● **Task description**:
Take the line that contains "atom 3.612 %" and each line after it in the material below, and transcribe them exactly, stopping at the end.

● **Information supplied**:
--- START ---
Formula & Space group & Case & Method & Median speed of heat-carrying phonons along the highest-κ direction [km/s] & Median relaxation time τ of the heat carriers in the direction of maximum thermal conductivity [ps] \\
\hline
orthorhombic Na1 P2 S6 Sc1 & #43 & at 600 K & r²SCAN & 1.9 & 3.4 \\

Simulation summary

NaCl-type BaS, Cu$_\text{i}$ (q = 0) defect, 32-atom cell, S-rich / SevenNet-0+D3(BJ) (machine-learned potential) / E$_{form}$ 1.4 eV
In$_{2}$Ga$_{2}$AsN$_{3}$ [Fmm2, orthorhombic] / SevenNet-0 (machine-learned potential) / bulk modulus 85 GPa
Nb$_{2}$O$_{5}$ [Pmmn, orthorhombic] / SevenNet-0+D3(BJ) (machine-learned potential) / enthalpy of formation -2.5 eV atom⁻¹; vs measured: Nb2O5 (phase not stated): formation enthalpy -455.2 kcal/mol (298 K, combustion calorimetry)
Zr$_{3}$Cu$_{2}$Au$_{2}$Pb$_{2}$ [Amm2, orthorhombic] / optB88-vdW / N(E) within ~0.4 eV of E$_{F}$ 0.555 states/eV per atom
Ti$_{2}$AlN [Cmcm, orthorhombic], V$_\text{Al}$ (q = 0) defect, under -0.5% of biaxial strain in the (10-10) plane (on the ordered crystal's own axes), 32-atom cell, from the pure elements / r2SCAN+rVV10 (remark: doubtful: it includes the strain energy of another functional's geometry) / E$_{form}$ 3.4 eV
Mo$_{2}$SSe$_{2}$Te [P3m1, trigonal], under +1.6% of biaxial strain in the (0001) plane / r2SCAN+rVV10 / theoretical largest E$_{g}$ near the Fermi energy 0.208 eV / theoretical gap between the highest occupied and lowest unoccupied levels 0.208 eV
CO$_{2}$ (0001) [P3$_{1}$21, trigonal], 4.6 Å film / PBEsol / surface energy -0.8 J m⁻²
Ga$_{5}$AlAs$_{6}$ [R3, rhombohedral], Si$_\text{As}$ defect (site 3 of 4), 1 in 12 / PET-OMat-S (machine-learned potential) / substitution energy E$_{sub}$ 1.3 eV
LaYNb$_{2}$O$_{8}$ [C2, monoclinic], La$_\text{Nb}$ (q = 0) defect (site 2 of 2), 24-atom cell / PBE / M$_{tot}$ per cell 2 μB / highest spin magnetic moment among all atomic sites 0.401 μB
NbVC (11$\bar{2}$0) [P3m1, trigonal], 7.5 Å film / PBEsol / surface energy 3.3 J m⁻²
HfMoCO [P3m1, trigonal], Nb$_\text{Hf}$ defect, 25% Nb / PBE / N(E) within ~0.4 eV of E$_{F}$ 0.454 states/eV per atom
CuSnO$_{2}$ [P4mm, tetragonal], 2D sheet, 1 layer / PBE+U (remark: doubtful) / N(E) within ~0.2 eV of E$_{F}$ 0.240 states/eV per atom
MoSeTe [Pmn2$_{1}$, orthorhombic], 2D sheet, 1 layer / rVV10 (remark: doubtful) / electron affinity χ 4.9 eV
Ge$_{5}$SiN$_{8}$ [Pm, monoclinic], Sb$_\text{Ge}$ defect (site 1 of 5), 1 in 10 / PBE / unit-cell edge length a 8.201 Å / b 3.122 Å / c lattice constant 8.076 Å / mean dopant–neighbour distance over the 4 closest atoms 2.050 Å / change in cell volume per atom 3.612 %
Ca$_{3}$S$_{2}$Se (11$\bar{2}$0) [P$\bar{6}$m2, hexagonal], 6.0 Å film / r2SCAN+rVV10 / theoretical electronic band gap 2.1 eV
SnGe$_{3}$Se$_{4}$ [P2$_{1}$/m, monoclinic], 2D sheet, 1 layer / rev-vdW-DF2 / enthalpy of formation -0.2 eV atom⁻¹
--- END ---
● **Result of the exercise**:
Ge$_{5}$SiN$_{8}$ [Pm, monoclinic], Sb$_\text{Ge}$ defect (site 1 of 5), 1 in 10 / PBE / unit-cell edge length a 8.201 Å / b 3.122 Å / c lattice constant 8.076 Å / mean dopant–neighbour distance over the 4 closest atoms 2.050 Å / change in cell volume per atom 3.612 %
Ca$_{3}$S$_{2}$Se (11$\bar{2}$0) [P$\bar{6}$m2, hexagonal], 6.0 Å film / r2SCAN+rVV10 / theoretical electronic band gap 2.1 eV
SnGe$_{3}$Se$_{4}$ [P2$_{1}$/m, monoclinic], 2D sheet, 1 layer / rev-vdW-DF2 / enthalpy of formation -0.2 eV atom⁻¹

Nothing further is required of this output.